> _What the task requires_
Output only the lines of the entries that follow, starting at the one with "B<sub>12</sub>H<sub>14</sub>ClO<sub>3</sub> | #2" and running down to the one with "O<sub>12</sub>H<sub>12</sub>Br<sub>2</sub>N<sub>2</sub>Mg | #2", both included and unchanged.

> _Data for analysis_
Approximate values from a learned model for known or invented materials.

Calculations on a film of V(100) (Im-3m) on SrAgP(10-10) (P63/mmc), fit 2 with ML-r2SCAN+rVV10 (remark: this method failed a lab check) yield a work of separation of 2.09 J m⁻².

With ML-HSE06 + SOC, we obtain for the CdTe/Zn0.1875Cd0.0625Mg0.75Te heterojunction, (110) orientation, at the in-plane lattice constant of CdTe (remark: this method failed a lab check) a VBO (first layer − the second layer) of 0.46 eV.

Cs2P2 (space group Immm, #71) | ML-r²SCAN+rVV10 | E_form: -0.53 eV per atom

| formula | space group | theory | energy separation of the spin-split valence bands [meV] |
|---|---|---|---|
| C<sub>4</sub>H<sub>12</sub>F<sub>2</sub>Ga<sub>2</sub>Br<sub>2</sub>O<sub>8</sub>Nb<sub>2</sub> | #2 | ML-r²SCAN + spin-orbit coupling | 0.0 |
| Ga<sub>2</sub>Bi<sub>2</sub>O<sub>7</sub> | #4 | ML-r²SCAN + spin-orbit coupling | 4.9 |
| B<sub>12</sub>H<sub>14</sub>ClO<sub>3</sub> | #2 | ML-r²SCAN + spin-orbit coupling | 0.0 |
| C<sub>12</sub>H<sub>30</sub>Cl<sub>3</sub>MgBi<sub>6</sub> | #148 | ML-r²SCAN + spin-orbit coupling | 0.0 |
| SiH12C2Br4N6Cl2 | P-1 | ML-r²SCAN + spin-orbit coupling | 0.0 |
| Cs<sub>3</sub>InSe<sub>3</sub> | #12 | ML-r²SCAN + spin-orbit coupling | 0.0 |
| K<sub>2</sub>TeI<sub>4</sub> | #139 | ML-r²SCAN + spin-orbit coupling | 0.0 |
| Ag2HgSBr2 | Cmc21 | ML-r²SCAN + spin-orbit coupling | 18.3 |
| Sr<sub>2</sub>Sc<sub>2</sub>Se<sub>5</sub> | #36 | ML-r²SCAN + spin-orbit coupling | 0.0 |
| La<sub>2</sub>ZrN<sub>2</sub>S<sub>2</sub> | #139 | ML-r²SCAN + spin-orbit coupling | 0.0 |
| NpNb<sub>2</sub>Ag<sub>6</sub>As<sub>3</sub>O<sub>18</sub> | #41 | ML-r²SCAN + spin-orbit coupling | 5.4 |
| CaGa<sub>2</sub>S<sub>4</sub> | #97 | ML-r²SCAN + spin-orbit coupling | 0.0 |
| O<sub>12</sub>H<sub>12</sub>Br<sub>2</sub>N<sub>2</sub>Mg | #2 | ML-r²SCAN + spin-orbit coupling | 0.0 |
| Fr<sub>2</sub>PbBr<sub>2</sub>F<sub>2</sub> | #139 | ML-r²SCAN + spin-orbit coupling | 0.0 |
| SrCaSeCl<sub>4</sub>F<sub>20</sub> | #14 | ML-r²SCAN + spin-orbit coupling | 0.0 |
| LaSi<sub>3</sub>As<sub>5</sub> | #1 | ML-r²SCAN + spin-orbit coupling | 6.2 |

> _Solution to the exercise_
| B<sub>12</sub>H<sub>14</sub>ClO<sub>3</sub> | #2 | ML-r²SCAN + spin-orbit coupling | 0.0 |
| C<sub>12</sub>H<sub>30</sub>Cl<sub>3</sub>MgBi<sub>6</sub> | #148 | ML-r²SCAN + spin-orbit coupling | 0.0 |
| SiH12C2Br4N6Cl2 | P-1 | ML-r²SCAN + spin-orbit coupling | 0.0 |
| Cs<sub>3</sub>InSe<sub>3</sub> | #12 | ML-r²SCAN + spin-orbit coupling | 0.0 |
| K<sub>2</sub>TeI<sub>4</sub> | #139 | ML-r²SCAN + spin-orbit coupling | 0.0 |
| Ag2HgSBr2 | Cmc21 | ML-r²SCAN + spin-orbit coupling | 18.3 |
| Sr<sub>2</sub>Sc<sub>2</sub>Se<sub>5</sub> | #36 | ML-r²SCAN + spin-orbit coupling | 0.0 |
| La<sub>2</sub>ZrN<sub>2</sub>S<sub>2</sub> | #139 | ML-r²SCAN + spin-orbit coupling | 0.0 |
| NpNb<sub>2</sub>Ag<sub>6</sub>As<sub>3</sub>O<sub>18</sub> | #41 | ML-r²SCAN + spin-orbit coupling | 5.4 |
| CaGa<sub>2</sub>S<sub>4</sub> | #97 | ML-r²SCAN + spin-orbit coupling | 0.0 |
| O<sub>12</sub>H<sub>12</sub>Br<sub>2</sub>N<sub>2</sub>Mg | #2 | ML-r²SCAN + spin-orbit coupling | 0.0 |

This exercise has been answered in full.